PROBLEM | Extract the complete data exactly as given.

[Excerpts from a dataset]
= = = = = = =

{"formula": "Sb-substituted SiGe (F-43m, 0.926% Sb occupancy on the Si site, 2.2×10²⁰ cm⁻³)", "case": "ordered alloy, periodic array of neutral dopants, at the undoped r2SCAN lattice, no spin-orbit coupling", "xc": "TASK on r2SCAN geometries", "remark": "the same calculation in HSE06 missed its lab check", "calculated band-gap change ΔEg for jellium electron doping of the pure host to the same carrier concentration [eV]": -0.008, "optical mass m_opt with the donors replaced by host atoms and jellium at the same free-electron count [mₑ]": 0.306, "unscreened plasma frequency of the undoped host with the same number of electrons in a jellium background [eV]": 0.989}
{"formula": "low-density non-crystalline InGaZnO4 (mass density 5.53 g/cm³)", "case": "O atom (bonded to 2 In and 1 Ga; 2.99 Å from the defect) at interstitial H (charge -1; as a hydroxyl; nearest metals Zn at 2.3 Å, In at 2.6 Å, Zn at 2.9 Å, In at 2.9 Å and Ga at 2.9 Å)", "xc": "HSE06 on r2SCAN geometries", "remark": "such values missed their lab check; a learned potential made the glass; metals trap two of the electrons, and in HSE06 such forms are almost never as stable as charge +1", "C_Q(¹⁷O) [MHz]": 5.35}
{"formula": "reaction H2* → 2 H* on Ru(0001) precovered with 2.0 tmm per nm²", "case": "1.02 nm² cell, tmm: trimethylenemethane", "xc": "rev-vdW-DF2", "remark": "not checked against measurements", "reaction energy with each species adsorbed separately [eV]": -0.82}
{"formula": "CuAu-type In0.5Ga0.5As", "case": "Sb_Ga, In and Ga in alternate (001) planes (the real alloy is mostly random), charge +2, atom: As with 1 Ga at 2.53 Å, 1 Sb at 2.63 Å and 2 In at 2.67 Å, 2.6 Å from the defect", "xc": "PBEsol ΔSCF on r2SCAN geometries", "remark": "such values missed their lab check; one k-point can split like atoms by about 0.3 eV; less sure, as charge may have moved towards the hole", "As 3d core-level shift relative to the perfect crystal [eV]": 0.81}
{"formula": "gaseous SiH2(hmds)", "case": "name: (bis(trimethylsilyl)amido)dihydridosilicon", "xc": "ωB97M-V//ωB97X-D3(BJ)", "remark": "not checked against measurements", "electron affinity E(optimized neutral) − E(optimized anion) [eV]": 1.51}
{"formula": "pristine (-111) facet of m-HfO2", "case": "O atom (in HO2; bonded to O, and to 2 Hf of the surface) of reacted H2O2 (split into HO2 (on Hf) and H (on O)), coverage 0.76 per nm²", "xc": "r2SCAN+rVV10", "remark": "other products may be lower", "length of the O–O bond [Å]": 1.48, "shortest O–Hf bond length to the surface [Å]": 2.19, "longest O–Hf bond length to the surface [Å]": 2.65, "vertical offset Δz from the highest non-H atom of the pre-adsorption surface [Å]": 0.3}
{"formula": "one Pd atom on free-standing single-layer h-BN with a tetravacancy (one N and its three neighbours) having 6 H-terminated rim atoms, one H each", "xc": "rev-vdW-DF2 on r2SCAN+rVV10 geometries", "remark": "not checked against measurements", "through-sheet diffusion barrier from where the atom lands [eV]": 0.63}
{"formula": "hydroxylated α-Al2O3(0001) slab carrying 15.3 bridging OH groups per square nanometer of surface", "case": "S atom (in CH3O3S; bonded to 3 O and C; accepting 2 H bonds from O) of the adsorbed product of the step OH* + MeSO3H → O3SMe* + H2O, coverage 0.73 per nm²", "xc": "r2SCAN ΔSCF on r2SCAN+rVV10 geometries", "remark": "not checked against measurements; the product may have lower forms", "S 2p3/2 core-level shift relative to S bonded to 3 O and C in gas-phase MeSO3H [eV]": -2.11, "initial-state part of the S 2p3/2 shift (relative to S bonded to 3 O and C in gaseous MeSO3H) [eV]": -0.89, "final-state (screening) part of the S 2p3/2 shift (relative to S bonded to 3 O and C in gaseous MeSO3H) [eV]": -1.22}
{"formula": "adsorbed CHC on the Al-terminated (001) surface of θ-CuAl2", "case": "1.46 nm² cell", "xc": "optB88-vdW//rev-vdW-DF2", "remark": "not checked against measurements; the surface itself rearranges; lies above a mixture of thinner and denser layers in rev-vdW-DF2; may be far too high, as forms that rebuild the surface were set aside; the thin slab's top layer has slid", "average formation energy per adsorbate at a coverage of 6.8 nm⁻², relative to gas-phase CH4 and H2 [eV]": 3.33}
{"formula": "subsurface H interstitial at the Si-terminated TaSi2(10-12) surface", "case": "1.0 H atoms/nm², most stable site up to 2.15 Å deep", "xc": "rev-vdW-DF2", "H z-coordinate relative to the top atoms of the clean slab (positive towards vacuum) [Å]": -1.35, "d_min(H–Si) [Å]": 1.65, "d_min(H–Ta) [Å]": 1.97, "Bader net atomic charge Q(H) [e]": -0.58}
{"formula": "Mo2N", "sg": "I4_1/amd, #141", "case": "isolated 0.75 nm thick (101) slab, 12 atomic layers, both faces Mo-terminated and cut 0.94 Å above the next Mo/N layer", "xc": "r2SCAN", "density of states at the Fermi level [states/(eV atom)]": 0.704}
{"formula": "AlHMe2 adsorbed on Si(100)-(2×1), with one Cl on each dimer atom", "case": "coverage 0.85 per nm², intact", "xc": "r2SCAN+rVV10", "remark": "not checked against measurements; counts from the monomer, though the vapour can be largely dimers; at best metastable, as a reacted form is lower in r2SCAN+rVV10", "adsorption energy, defined as E(adsorbate/surface) − E(surface) − E(free adsorbate) [eV]": -0.43}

= = = = = = =

SOLUTION |
{"formula": "Sb-substituted SiGe (F-43m, 0.926% Sb occupancy on the Si site, 2.2×10²⁰ cm⁻³)", "case": "ordered alloy, periodic array of neutral dopants, at the undoped r2SCAN lattice, no spin-orbit coupling", "xc": "TASK on r2SCAN geometries", "remark": "the same calculation in HSE06 missed its lab check", "calculated band-gap change ΔEg for jellium electron doping of the pure host to the same carrier concentration [eV]": -0.008, "optical mass m_opt with the donors replaced by host atoms and jellium at the same free-electron count [mₑ]": 0.306, "unscreened plasma frequency of the undoped host with the same number of electrons in a jellium background [eV]": 0.989}
{"formula": "low-density non-crystalline InGaZnO4 (mass density 5.53 g/cm³)", "case": "O atom (bonded to 2 In and 1 Ga; 2.99 Å from the defect) at interstitial H (charge -1; as a hydroxyl; nearest metals Zn at 2.3 Å, In at 2.6 Å, Zn at 2.9 Å, In at 2.9 Å and Ga at 2.9 Å)", "xc": "HSE06 on r2SCAN geometries", "remark": "such values missed their lab check; a learned potential made the glass; metals trap two of the electrons, and in HSE06 such forms are almost never as stable as charge +1", "C_Q(¹⁷O) [MHz]": 5.35}
{"formula": "reaction H2* → 2 H* on Ru(0001) precovered with 2.0 tmm per nm²", "case": "1.02 nm² cell, tmm: trimethylenemethane", "xc": "rev-vdW-DF2", "remark": "not checked against measurements", "reaction energy with each species adsorbed separately [eV]": -0.82}
{"formula": "CuAu-type In0.5Ga0.5As", "case": "Sb_Ga, In and Ga in alternate (001) planes (the real alloy is mostly random), charge +2, atom: As with 1 Ga at 2.53 Å, 1 Sb at 2.63 Å and 2 In at 2.67 Å, 2.6 Å from the defect", "xc": "PBEsol ΔSCF on r2SCAN geometries", "remark": "such values missed their lab check; one k-point can split like atoms by about 0.3 eV; less sure, as charge may have moved towards the hole", "As 3d core-level shift relative to the perfect crystal [eV]": 0.81}
{"formula": "gaseous SiH2(hmds)", "case": "name: (bis(trimethylsilyl)amido)dihydridosilicon", "xc": "ωB97M-V//ωB97X-D3(BJ)", "remark": "not checked against measurements", "electron affinity E(optimized neutral) − E(optimized anion) [eV]": 1.51}
{"formula": "pristine (-111) facet of m-HfO2", "case": "O atom (in HO2; bonded to O, and to 2 Hf of the surface) of reacted H2O2 (split into HO2 (on Hf) and H (on O)), coverage 0.76 per nm²", "xc": "r2SCAN+rVV10", "remark": "other products may be lower", "length of the O–O bond [Å]": 1.48, "shortest O–Hf bond length to the surface [Å]": 2.19, "longest O–Hf bond length to the surface [Å]": 2.65, "vertical offset Δz from the highest non-H atom of the pre-adsorption surface [Å]": 0.3}
{"formula": "one Pd atom on free-standing single-layer h-BN with a tetravacancy (one N and its three neighbours) having 6 H-terminated rim atoms, one H each", "xc": "rev-vdW-DF2 on r2SCAN+rVV10 geometries", "remark": "not checked against measurements", "through-sheet diffusion barrier from where the atom lands [eV]": 0.63}
{"formula": "hydroxylated α-Al2O3(0001) slab carrying 15.3 bridging OH groups per square nanometer of surface", "case": "S atom (in CH3O3S; bonded to 3 O and C; accepting 2 H bonds from O) of the adsorbed product of the step OH* + MeSO3H → O3SMe* + H2O, coverage 0.73 per nm²", "xc": "r2SCAN ΔSCF on r2SCAN+rVV10 geometries", "remark": "not checked against measurements; the product may have lower forms", "S 2p3/2 core-level shift relative to S bonded to 3 O and C in gas-phase MeSO3H [eV]": -2.11, "initial-state part of the S 2p3/2 shift (relative to S bonded to 3 O and C in gaseous MeSO3H) [eV]": -0.89, "final-state (screening) part of the S 2p3/2 shift (relative to S bonded to 3 O and C in gaseous MeSO3H) [eV]": -1.22}
{"formula": "adsorbed CHC on the Al-terminated (001) surface of θ-CuAl2", "case": "1.46 nm² cell", "xc": "optB88-vdW//rev-vdW-DF2", "remark": "not checked against measurements; the surface itself rearranges; lies above a mixture of thinner and denser layers in rev-vdW-DF2; may be far too high, as forms that rebuild the surface were set aside; the thin slab's top layer has slid", "average formation energy per adsorbate at a coverage of 6.8 nm⁻², relative to gas-phase CH4 and H2 [eV]": 3.33}
{"formula": "subsurface H interstitial at the Si-terminated TaSi2(10-12) surface", "case": "1.0 H atoms/nm², most stable site up to 2.15 Å deep", "xc": "rev-vdW-DF2", "H z-coordinate relative to the top atoms of the clean slab (positive towards vacuum) [Å]": -1.35, "d_min(H–Si) [Å]": 1.65, "d_min(H–Ta) [Å]": 1.97, "Bader net atomic charge Q(H) [e]": -0.58}
{"formula": "Mo2N", "sg": "I4_1/amd, #141", "case": "isolated 0.75 nm thick (101) slab, 12 atomic layers, both faces Mo-terminated and cut 0.94 Å above the next Mo/N layer", "xc": "r2SCAN", "density of states at the Fermi level [states/(eV atom)]": 0.704}
{"formula": "AlHMe2 adsorbed on Si(100)-(2×1), with one Cl on each dimer atom", "case": "coverage 0.85 per nm², intact", "xc": "r2SCAN+rVV10", "remark": "not checked against measurements; counts from the monomer, though the vapour can be largely dimers; at best metastable, as a reacted form is lower in r2SCAN+rVV10", "adsorption energy, defined as E(adsorbate/surface) − E(surface) − E(free adsorbate) [eV]": -0.43}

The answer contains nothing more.